Exercise prompt: Reproduce only the lines of the material below that start at the line containing "of 0.36 eV." and stop at the line containing "of 1.79 eV.". Keep both end lines.
#### Material provided ####
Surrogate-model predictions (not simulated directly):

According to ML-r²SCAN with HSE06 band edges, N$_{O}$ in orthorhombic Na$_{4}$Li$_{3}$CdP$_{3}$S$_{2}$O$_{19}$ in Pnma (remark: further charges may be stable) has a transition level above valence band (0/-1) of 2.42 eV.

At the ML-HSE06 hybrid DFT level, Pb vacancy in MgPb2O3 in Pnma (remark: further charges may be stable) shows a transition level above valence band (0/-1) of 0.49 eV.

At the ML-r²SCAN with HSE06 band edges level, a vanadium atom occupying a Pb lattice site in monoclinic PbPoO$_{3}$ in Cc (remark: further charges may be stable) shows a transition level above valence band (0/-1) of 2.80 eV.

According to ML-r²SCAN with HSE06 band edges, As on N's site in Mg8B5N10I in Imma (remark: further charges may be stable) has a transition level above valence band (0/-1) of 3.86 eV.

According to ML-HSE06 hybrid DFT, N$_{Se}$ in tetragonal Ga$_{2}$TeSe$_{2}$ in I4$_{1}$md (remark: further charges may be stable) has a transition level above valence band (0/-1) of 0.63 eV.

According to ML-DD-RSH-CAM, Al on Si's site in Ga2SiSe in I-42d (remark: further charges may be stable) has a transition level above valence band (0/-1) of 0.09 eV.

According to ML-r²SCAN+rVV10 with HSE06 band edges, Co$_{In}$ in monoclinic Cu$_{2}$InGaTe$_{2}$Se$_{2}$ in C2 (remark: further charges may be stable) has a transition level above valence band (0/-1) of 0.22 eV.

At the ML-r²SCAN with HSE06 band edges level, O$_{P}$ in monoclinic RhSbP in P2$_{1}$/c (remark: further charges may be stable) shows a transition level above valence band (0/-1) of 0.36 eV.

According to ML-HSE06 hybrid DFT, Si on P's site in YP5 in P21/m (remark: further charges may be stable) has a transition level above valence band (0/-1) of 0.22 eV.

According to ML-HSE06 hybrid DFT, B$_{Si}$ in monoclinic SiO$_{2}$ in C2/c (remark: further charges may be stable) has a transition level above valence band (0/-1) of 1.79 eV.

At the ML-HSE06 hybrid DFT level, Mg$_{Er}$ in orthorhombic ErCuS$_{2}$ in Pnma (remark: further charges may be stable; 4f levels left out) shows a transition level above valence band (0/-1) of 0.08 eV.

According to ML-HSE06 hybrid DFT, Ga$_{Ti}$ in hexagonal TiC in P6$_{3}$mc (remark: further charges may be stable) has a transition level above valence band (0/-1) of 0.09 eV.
####
#### Material provided ####
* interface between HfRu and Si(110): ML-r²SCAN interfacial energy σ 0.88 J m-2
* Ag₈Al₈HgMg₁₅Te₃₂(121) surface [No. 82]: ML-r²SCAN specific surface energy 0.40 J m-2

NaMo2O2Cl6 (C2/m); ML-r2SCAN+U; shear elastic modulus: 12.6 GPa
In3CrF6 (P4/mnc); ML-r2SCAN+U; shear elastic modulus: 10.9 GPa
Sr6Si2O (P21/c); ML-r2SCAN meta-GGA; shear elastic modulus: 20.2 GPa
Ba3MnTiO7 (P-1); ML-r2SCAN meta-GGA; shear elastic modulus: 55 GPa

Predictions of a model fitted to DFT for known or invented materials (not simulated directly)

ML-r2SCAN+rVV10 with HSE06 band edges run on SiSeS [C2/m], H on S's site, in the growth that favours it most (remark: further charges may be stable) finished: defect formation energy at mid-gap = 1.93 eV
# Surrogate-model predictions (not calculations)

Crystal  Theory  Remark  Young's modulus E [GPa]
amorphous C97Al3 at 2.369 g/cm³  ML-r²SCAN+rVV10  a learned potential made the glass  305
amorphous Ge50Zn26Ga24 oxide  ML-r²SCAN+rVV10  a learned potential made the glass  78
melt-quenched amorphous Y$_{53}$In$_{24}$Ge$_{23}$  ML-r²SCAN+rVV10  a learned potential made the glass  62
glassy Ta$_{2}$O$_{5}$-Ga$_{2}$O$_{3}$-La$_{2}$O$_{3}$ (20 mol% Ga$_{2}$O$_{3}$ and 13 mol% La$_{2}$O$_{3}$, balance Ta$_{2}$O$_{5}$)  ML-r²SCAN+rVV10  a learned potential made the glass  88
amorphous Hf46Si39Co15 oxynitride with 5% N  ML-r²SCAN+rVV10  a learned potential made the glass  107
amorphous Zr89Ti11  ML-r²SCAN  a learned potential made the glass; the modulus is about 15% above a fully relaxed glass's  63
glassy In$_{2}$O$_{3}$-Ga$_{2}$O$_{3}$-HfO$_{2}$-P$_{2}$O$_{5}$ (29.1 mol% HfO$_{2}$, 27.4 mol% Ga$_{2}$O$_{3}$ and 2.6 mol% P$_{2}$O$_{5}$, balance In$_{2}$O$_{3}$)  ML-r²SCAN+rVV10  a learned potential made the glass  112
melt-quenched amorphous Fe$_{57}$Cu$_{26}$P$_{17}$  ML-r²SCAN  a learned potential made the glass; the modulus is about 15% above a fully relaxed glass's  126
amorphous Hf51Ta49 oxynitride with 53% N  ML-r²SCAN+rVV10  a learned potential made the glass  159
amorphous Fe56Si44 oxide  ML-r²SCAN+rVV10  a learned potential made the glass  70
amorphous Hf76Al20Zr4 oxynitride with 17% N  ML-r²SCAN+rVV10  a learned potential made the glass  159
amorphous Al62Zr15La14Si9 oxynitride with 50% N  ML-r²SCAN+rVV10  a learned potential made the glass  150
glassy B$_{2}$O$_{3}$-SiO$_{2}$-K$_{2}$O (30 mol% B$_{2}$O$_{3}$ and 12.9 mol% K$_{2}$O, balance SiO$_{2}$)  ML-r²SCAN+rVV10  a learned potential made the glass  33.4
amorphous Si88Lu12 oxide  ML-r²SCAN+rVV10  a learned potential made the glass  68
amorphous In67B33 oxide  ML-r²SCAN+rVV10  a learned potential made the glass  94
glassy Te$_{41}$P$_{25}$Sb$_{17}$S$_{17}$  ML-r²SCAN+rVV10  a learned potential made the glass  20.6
####
#### Material provided ####
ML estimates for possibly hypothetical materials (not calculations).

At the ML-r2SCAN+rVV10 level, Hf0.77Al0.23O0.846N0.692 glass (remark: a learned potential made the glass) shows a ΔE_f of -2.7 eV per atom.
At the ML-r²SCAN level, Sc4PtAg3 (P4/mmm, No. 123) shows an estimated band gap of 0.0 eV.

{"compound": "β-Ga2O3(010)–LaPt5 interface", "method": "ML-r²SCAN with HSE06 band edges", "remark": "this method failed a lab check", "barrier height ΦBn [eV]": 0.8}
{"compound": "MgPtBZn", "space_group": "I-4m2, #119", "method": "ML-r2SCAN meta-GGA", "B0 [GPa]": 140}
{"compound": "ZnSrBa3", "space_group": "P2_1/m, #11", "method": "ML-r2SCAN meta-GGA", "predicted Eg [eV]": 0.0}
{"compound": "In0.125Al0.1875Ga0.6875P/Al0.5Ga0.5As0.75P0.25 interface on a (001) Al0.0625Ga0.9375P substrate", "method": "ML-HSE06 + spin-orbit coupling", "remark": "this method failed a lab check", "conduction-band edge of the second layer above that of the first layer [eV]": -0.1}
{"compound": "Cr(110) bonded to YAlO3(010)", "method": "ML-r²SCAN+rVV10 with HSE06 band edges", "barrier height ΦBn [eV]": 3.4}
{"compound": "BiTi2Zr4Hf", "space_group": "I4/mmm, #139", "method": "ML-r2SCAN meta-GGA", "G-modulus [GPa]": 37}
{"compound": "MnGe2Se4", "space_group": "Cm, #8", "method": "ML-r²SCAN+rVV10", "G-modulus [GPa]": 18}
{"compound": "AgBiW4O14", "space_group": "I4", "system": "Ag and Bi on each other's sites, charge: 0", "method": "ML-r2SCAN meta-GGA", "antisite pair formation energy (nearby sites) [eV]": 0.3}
####
The answer:
At the ML-r²SCAN with HSE06 band edges level, O$_{P}$ in monoclinic RhSbP in P2$_{1}$/c (remark: further charges may be stable) shows a transition level above valence band (0/-1) of 0.36 eV.

According to ML-HSE06 hybrid DFT, Si on P's site in YP5 in P21/m (remark: further charges may be stable) has a transition level above valence band (0/-1) of 0.22 eV.

According to ML-HSE06 hybrid DFT, B$_{Si}$ in monoclinic SiO$_{2}$ in C2/c (remark: further charges may be stable) has a transition level above valence band (0/-1) of 1.79 eV.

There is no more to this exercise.